TASK REQUIREMENTS » The listing below is to be reproduced in full, exactly as given.

AVAILABLE RECORDS »
Simulation summary

Crystal; Space group; Functional; Remark; Volume per atom [Å³/atom]
GaAgP2S6; C2; MACE-MPA-0+D3(BJ) (machine-learned potential); -; 20
Ir2ThGe2; P4/nmm; SevenNet-l3i5 (machine-learned potential); -; 19
Cu2CdO3; P2/m; DFT (PBEsol); doubtful: it relaxed to a cell whose proportions differ from the given one's by over 8%; 12
Ga8Sb7P; P3m1; DFT (PBEsol); -; 27
Fr3CsH4O4; P1; PET-MAD-S 1.6 (machine-learned potential); -; 19
Pd3La3Ge; Imm2; DFT (PBEsol); -; 24
ZnMgO2; P-4m2; HSE06 hybrid DFT; -; 12
Pd5Ag; P4/mmm; r2SCAN meta-GGA; -; 15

YOUR RESPONSE »
Simulation summary

Crystal; Space group; Functional; Remark; Volume per atom [Å³/atom]
GaAgP2S6; C2; MACE-MPA-0+D3(BJ) (machine-learned potential); -; 20
Ir2ThGe2; P4/nmm; SevenNet-l3i5 (machine-learned potential); -; 19
Cu2CdO3; P2/m; DFT (PBEsol); doubtful: it relaxed to a cell whose proportions differ from the given one's by over 8%; 12
Ga8Sb7P; P3m1; DFT (PBEsol); -; 27
Fr3CsH4O4; P1; PET-MAD-S 1.6 (machine-learned potential); -; 19
Pd3La3Ge; Imm2; DFT (PBEsol); -; 24
ZnMgO2; P-4m2; HSE06 hybrid DFT; -; 12
Pd5Ag; P4/mmm; r2SCAN meta-GGA; -; 15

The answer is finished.